### Exercise requirements
Copy the result of filtering the entries below for lines that include the string "calcium".

(Beginning of Material for this task)

Computed values

Formula	Space group	Case	Functional	Result
Ca5MgTe5S	Cm	under biaxial strain of -1.5% in the (100) plane	HSE12	theoretical minimum direct energy gap 3.165 eV
CS14	R-3m	-	r2SCAN+rVV10	theoretical minimum direct energy gap 2.730 eV
L21 TiFe2Ga	-	under biaxial strain of -1.5% in the (001) plane	r2SCAN meta-GGA	⟨vF⟩ 2.022 10⁵ m/s; electron spin polarization in an energy window around EF -89.16 %; largest on-site spin moment 0.765 μB; strain-induced change in total energy 21.28 meV/atom; ⟨σ∥⟩ (tension positive) -4.857 GPa
Cu2InSn	Amm2	-	PET-OMat-S (machine-learned potential)	lowest zone-center optical phonon frequency (negative if imaginary) 77.51 cm^-1
Ga7As4Sb3	R3	keeping the In7As4Sb3 lattice	DFT-LDA	theoretical electronic band gap 0.0 eV
PtAu4Zn4	I4/mmm	-	DFT (PBEsol)	enthalpy of formation -0.2 eV/atom
ordered Mg0.25Zn0.25Hg0.5Te	I-42m	under biaxial strain of +2% in the (001) plane	r2SCAN meta-GGA	volume per atom 34 Å3/atom
ordered In0.5Al0.5P0.5As0.5	Pmm2	-	DFT (PBEsol)	longest In bond length in the first coordination shell 2.601 angstrom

Simulation summary

| formula | space group | theory | remark | In<sub>2</sub>SSe<sub>2</sub>–Ga<sub>2</sub>SSe<sub>2</sub> mixing energy (I41md endmembers as reference) [meV/atom] |
|---|---|---|---|---|
| InGa<sub>3</sub>S<sub>2</sub>Se<sub>4</sub> | Cm, monoclinic | HISS | doubtful: it includes the strain energy of another functional's geometry | 0.752 |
First-principles data

RPBE on r2SCAN geometries predicts that the recoil ejection of OH from the surface of amorphous SiO2 with 1.4 free OH per nm² (kick along the outward normal to the group OH as a whole, which has 1 O-Si bond to the surface and whose O lies 0.11 Å below the highest atom, 1.45 nm² cell at 0 K) (remark: not checked against measurements; a learned potential made the glass) has an unrelaxed removal energy of neutral OH (all atoms fixed) of 5.48 eV.
RPBE on r2SCAN geometries gives the recoil ejection of H from the surface of p(2×2)-reconstructed Si(100) slab (initially adsorbate-free, tilted dimers) with HF added at an areal density of 5.1 nm⁻² (1.18 nm² slab at 0 K, outermost H launched along the outward normal, 1 bond to substrate Si) (remark: the same calculation in r2SCAN missed its lab check on differences between elements' cohesive energies) an E_removal (neutral H to infinite separation, unrelaxed) of 3.34 eV.
PBEsol on r2SCAN geometries gives the recoil ejection of SiF from the surface of rearranged amorphous Si3N4 with F and NH (1.16 nm² cell, 0 K, initial velocity along the outward normal given to the whole SiF unit, which is anchored by 3 Si-N bonds and whose Si sits 1.49 Å below the top atom) (remark: not checked against measurements; a learned potential made the glass) an unrelaxed removal energy of neutral SiF (all atoms fixed) of 12.46 eV.
HSE06 on r2SCAN geometries predicts that the recoil ejection of F from the surface of Si0.5Ge0.5(100)-(2×1), with one H on each dimer atom, then modified (H replaced by F: 1.6 per nm²) (1.22 nm² slab at 0 K, outermost F launched along the outward normal, 1 bond to substrate Si) (remark: not checked against measurements) has an E_removal (neutral F to infinite separation, unrelaxed) of 5.74 eV.
RPBE on r2SCAN geometries gives the recoil ejection of CuF from the surface of initially adsorbate-free Cu(111) slab with F added at an areal density of 4.6 nm⁻² (kick along the outward normal to the group CuF as a whole with ligands that it shared with its neighbours, which has 9 Cu-Cu and 2 F-Cu bonds to the surface and whose Cu lies 1.45 Å below the highest atom, 0.66 nm² cell at 0 K) (remark: the same calculation in r2SCAN missed its lab check on differences between elements' cohesive energies) an unrelaxed removal energy of neutral CuF (all atoms fixed) of 3.55 eV.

With r2SCAN, we obtain for Fe<sub>5</sub>Mn<sub>3</sub>VMg<sub>6</sub>H<sub>30</sub> (space group P1) a volume of 7.1 A^3/atom.
Calculations on AgBaPO<sub>4</sub> (space group Pnma) with r2SCAN yield a volume of 15.2 A^3/atom.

First-principles data

[DFT-PBEsol] In2BiSb (P21/m), +1.5% biaxial strain in the (100) plane, other dimensions held: computed band-gap energy = 0.00 eV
Computed values

La3InTe6 (Cmc21)
functional: r²SCAN+rVV10
ε(0): 14

tetragonal dysprosium niobate
functional: PBE0
ε(0): 18
observed: DyNbO4 (C2/c): static permittivity = 17.8 (ceramic, microwave frequency (GHz))

PKU-5 (Al4B6O15)
functional: r²SCAN0
ε(0): 5

nickel(II) orthosilicate spinel
functional: r²SCAN+U, with HSE06's ε∞
ε(0): 8
observed: Ni2SiO4 (olivine, Pnma): static permittivity = 7.04 (ceramic, microwave frequency, 95.7% dense, Hakki-Coleman resonator)

HgTeO3 (P-1)
functional: r²SCANh
ε(0): 17

SrIn2P2 (P63/mmc)
functional: DFT-HSE06
ε(0): 16

LuTa7O19 (P-6c2)
functional: r²SCANh
ε(0): 38

MnFeGaO4 (Imma)
functional: r²SCAN+U, with HSE06's ε∞
ε(0): 13

hexagonal YGaO3 (P63cm)
functional: r²SCANh
ε(0): 12

Sr2MnTiO5 (Ima2)
functional: r²SCAN+U, with HSE06's ε∞
ε(0): 38

NaO3 (sodium ozonide) (Imm2)
functional: r²SCAN, with HSE06's ε∞
ε(0): 4

Dy2Pt2O7 pyrochlore
functional: PBE0
ε(0): 14

SrSnGeO5 (P-1)
functional: DFT-r2SCAN
ε(0): 11

InGa3N4 (Cm)
functional: r²SCANh
ε(0): 10

scheelite-type hafnium germanate
functional: PBE0
ε(0): 16

SrZnO2 (strontium zinc oxide) (Pnma)
functional: DFT-r2SCAN
ε(0): 13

First-principles data

intermetallic CaRhGa in Pnma, No. 62; r2SCAN meta-GGA; PDOS(E$_F$) of calcium 3d orbitals per eV per atom of Ca: 0.25; PDOS(E$_F$) of rhodium 4d orbitals per eV per atom of Rh: 0.36; PDOS(E$_F$) of gallium 4s orbitals per eV per atom of Ga: 0.049; PDOS(E$_F$) of gallium 4p orbitals per eV per atom of Ga: 0.45
calcium uranium zirconium nitride (Ca$_3$UZr$_2$N$_6$) in C2/m, No. 12; r2SCAN meta-GGA; PDOS(E$_F$) of calcium 3d orbitals per eV per atom of Ca: 0.25; PDOS(E$_F$) of uranium 6d orbitals per eV per atom of U: 0.14; PDOS(E$_F$) of uranium 5f orbitals per eV per atom of U: 0.83; PDOS(E$_F$) of zirconium 4d orbitals per eV per atom of Zr: 0.53; PDOS(E$_F$) of nitrogen 2p orbitals per eV per atom of N: 0.037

ωB97M-V//ωB97X-D3(BJ) predicts that the gas-phase dissociation SnPhCl3 → SnCl3 + Ph (remark: not checked against measurements) has a BDE(0 K) of 3.29 eV.
PBE0-D3(BJ)//ωB97X-D3(BJ) gives the gas-phase dissociation Zn(OtBu) → Zn + OtBu (remark: not checked against measurements) a BDE(0 K) of 1.22 eV.
r2SCAN-D4//ωB97X-D3(BJ) predicts that gas-phase ZrF(NH₂) fragmentation yielding ZrF and NH₂ (remark: not checked against measurements; a ground state's spin is unsure) has a BDE(0 K) of 4.32 eV.
ωB97M-V//ωB97X-D3(BJ) predicts that the gas-phase dissociation Ge(allyl)Me3 → Ge(allyl)Me2 + CH3 (remark: not checked against measurements) has a BDE(0 K) of 3.42 eV.
PBE0-D3(BJ)//ωB97X-D3(BJ) predicts that gas-phase WCl₅(NH₂) fragmentation yielding WCl₅ and NH₂ (remark: not checked against measurements) has a BDE(0 K) of 2.25 eV.
r2SCAN-D4//ωB97X-D3(BJ) predicts that PH₂(NCO) → PH(NCO) + H (gas phase) (remark: not checked against measurements) has a BDE(0 K) of 3.07 eV.
r2SCAN-D4//ωB97X-D3(BJ) gives the gas-phase dissociation Nb(NtBu)(NEt2)2 → Nb(NEt2)2 + NtBu (remark: not checked against measurements) a BDE(0 K) of 5.18 eV.
B2GP-PLYP-D3(BJ)//ωB97X-D3(BJ) predicts that the gas-phase dissociation GeCl3(OSiMe3) → GeCl3 + OSiMe3 (remark: not checked against measurements) has a BDE(0 K) of 4.56 eV.
r2SCAN-D4//ωB97X-D3(BJ) gives gas-phase YBr₂(NH₂) fragmentation yielding YBr₂ and NH₂ (remark: not checked against measurements) a BDE(0 K) of 4.22 eV.
B2GP-PLYP-D3(BJ)//ωB97X-D3(BJ) gives the gas-phase dissociation Hthd → thd + H (parent molecule: 2,2,6,6-tetramethyl-3,5-heptanedione (enol), thd: the neutral radical of the 2,2,6,6-tetramethyl-3,5-heptanedionato ligand) (remark: not checked against measurements) a BDE(0 K) of 4.16 eV.
B2GP-PLYP-D3(BJ)//ωB97X-D3(BJ) predicts that the gas-phase dissociation SiMe2(NHtBu) → SiMe(NHtBu) + CH3 (remark: not checked against measurements) has a BDE(0 K) of 1.99 eV.
r2SCAN-D4//ωB97X-D3(BJ) predicts that WI₅ → WI₄ + I (gas phase) (remark: not checked against measurements) has a BDE(0 K) of 1.17 eV.
r2SCAN-D4//ωB97X-D3(BJ) predicts that gas-phase Ir(CO)(NO) fragmentation yielding Ir(CO) and NO (remark: not checked against measurements) has a BDE(0 K) of 3.03 eV.
ωB97M-V//ωB97X-D3(BJ) gives the gas-phase dissociation ZnCl2(NCMe) → ZnCl(NCMe) + Cl (NCMe: acetonitrile) (remark: not checked against measurements) a BDE(0 K) of 4.61 eV.
r2SCAN-D4//ωB97X-D3(BJ) predicts that the gas-phase dissociation SiH3Et → SiH3 + C2H5 (remark: not checked against measurements) has a BDE(0 K) of 3.24 eV.
CCSD(T)//ωB97X-D3(BJ) gives SbCl₃(NH₃) → SbCl₂(NH₃) + Cl (gas phase) (remark: not checked against measurements) a BDE(0 K) of 3.45 eV.
PBE0-D3(BJ)//ωB97X-D3(BJ) predicts that the gas-phase dissociation GeF4(thf) → GeF3(thf) + F (thf: tetrahydrofuran) (remark: not checked against measurements) has a BDE(0 K) of 5.08 eV.
B2GP-PLYP-D3(BJ)//ωB97X-D3(BJ) gives the gas-phase dissociation GaH2Ph → GaH2 + Ph (remark: not checked against measurements) a BDE(0 K) of 3.81 eV.
ωB97M-V//ωB97X-D3(BJ) predicts that Ge₂H₄ → GeH₂GeH + H (gas phase) (parent molecule: digermene) (remark: not checked against measurements) has a BDE(0 K) of 2.71 eV.
PBE0-D3(BJ)//ωB97X-D3(BJ) gives TaO(NH₂)₂ → Ta(NH₂)₂ + O (gas phase) (remark: not checked against measurements) a BDE(0 K) of 8.20 eV.
B2GP-PLYP-D3(BJ)//ωB97X-D3(BJ) gives the gas-phase dissociation PH(OMe) → P(OMe) + H (remark: not checked against measurements) a BDE(0 K) of 3.03 eV.
PBE0-D3(BJ)//ωB97X-D3(BJ) predicts that the gas-phase dissociation IrCp(CO)(N2) → Ir(CO)(N2) + Cp (remark: not checked against measurements) has a BDE(0 K) of 3.49 eV.
PBE0-D3(BJ)//ωB97X-D3(BJ) predicts that the gas-phase dissociation EtNH2 → C2H5 + NH2 (parent molecule: ethylamine) (remark: not checked against measurements) has a BDE(0 K) of 3.48 eV.
ωB97M-V//ωB97X-D3(BJ) gives the gas-phase dissociation CuH(dmap) → CuH + dmap (dmap: 1-dimethylamino-2-propoxo) (remark: not checked against measurements) a BDE(0 K) of 2.66 eV.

formula	system	method	remark	nuclear quadrupole coupling constant C_Q of ⁶⁷Zn [MHz]
amorphous InGaZnO4 of low density (5.24 g/cm³)	Zn atom (bonded to 4 O; to 5 O without the defect; 2.24 Å from the defect) at an O vacancy holding one H (charge +1; as H on metal; the missing O was bonded to 2 In and 1 Zn; nearest metals In at 2.0 Å, In at 2.1 Å, Zn at 2.2 Å, Zn at 3.1 Å and Ga at 3.2 Å)	LAK on r2SCAN geometries	such values missed their lab check; a learned potential made the glass	25.9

When MgAgAlSe3 (space group Cm) (-2% uniaxial strain along [010]) is calculated with evGW0@r2SCAN, the computed minimum direct energy gap is 2.395 eV.

When KInI3 (space group R3, #146) is calculated with hybrid DFT (HSE06), the computed minimum direct energy gap is 1.862 eV and the hole conductivity effective mass (directional harmonic mean) is 0.783 m0.

We ran mTASK on Mg2Zn3Se5 (space group Imm2, #44) and found that its computed minimum direct energy gap is 3.659 eV.

When AgYS2O8 (space group C2/m) is calculated with DFT (r2SCAN), the computed minimum direct energy gap is 4.209 eV.

When Rb2TaSBr5 (space group I4mm) is calculated with evGW@r2SCAN, the computed minimum direct energy gap is 4.791 eV.

Experimentally, unstrained PtS (P42/mmc) has a band gap of 0.64 eV (thermal gap). We ran hybrid DFT (HSE06) on PtS (space group P42/m) (+2% biaxial strain in the (100) plane, other dimensions held) and found that its computed minimum direct energy gap is 1.193 eV and its average in-plane normal stress (+ tensile, − compressive) is 6.657 GPa.

We ran evGW0@r2SCAN on HfSn2S6 (space group P-31m, #162) and found that its computed minimum direct energy gap is 2.023 eV.

Experiment gives unstrained Bi2Se3 (tetradymite type, R-3m) a band gap of 0.28 eV. We ran revM11 on rhombohedral bismuth selenide (+1.5% strain applied along the [1-100] axis) and found that its computed minimum direct energy gap is 5.317 eV.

Compound, Symmetry, Method, Remark, Result
NaCaCuSiC6, P3m1, DFT-r2SCAN, -, bulk modulus K 88 GPa
(011)-oriented cuprous sulfide surface, Cmcm, DFT-r2SCAN, -, surface energy 0.4 J/m2
Ge3 O12 Sn4 Ti1, R3̄, DFT-r2SCAN, -, cell volume per atom 16 A^3/atom
O6 Sn2 Zr1, P4₂/mnm, DFT-HSE06, -, enthalpy of formation -2.3 eV per atom
Mn4SiB4, Immm, DFT-r2SCAN, the magnetic order is undecided, maximum magnetic moment on an individual atom 2.22 μ_B; net magnetization 0.68 T; modulus of the electron spin polarization P(EF) 0.00 %; energy of the lowest non-ferromagnetic order relative to the ferromagnetic state -10 meV per magnetic atom
SrHfTeO6, P312, DFT-r2SCAN, -, modulus of rigidity 46 GPa; elastic modulus (E) 119 GPa
Cs1 Cu1 S1 Si1 Te2, C222₁, DFT-PBEsol, -, modulus of rigidity 6 GPa; elastic modulus (E) 16 GPa
La2 O2 Tl1, I4/mmm, DFT-PBEsol, -, enthalpy of formation -2.5 eV per atom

(End of Material for this task)

### Response to the exercise
intermetallic CaRhGa in Pnma, No. 62; r2SCAN meta-GGA; PDOS(E$_F$) of calcium 3d orbitals per eV per atom of Ca: 0.25; PDOS(E$_F$) of rhodium 4d orbitals per eV per atom of Rh: 0.36; PDOS(E$_F$) of gallium 4s orbitals per eV per atom of Ga: 0.049; PDOS(E$_F$) of gallium 4p orbitals per eV per atom of Ga: 0.45
calcium uranium zirconium nitride (Ca$_3$UZr$_2$N$_6$) in C2/m, No. 12; r2SCAN meta-GGA; PDOS(E$_F$) of calcium 3d orbitals per eV per atom of Ca: 0.25; PDOS(E$_F$) of uranium 6d orbitals per eV per atom of U: 0.14; PDOS(E$_F$) of uranium 5f orbitals per eV per atom of U: 0.83; PDOS(E$_F$) of zirconium 4d orbitals per eV per atom of Zr: 0.53; PDOS(E$_F$) of nitrogen 2p orbitals per eV per atom of N: 0.037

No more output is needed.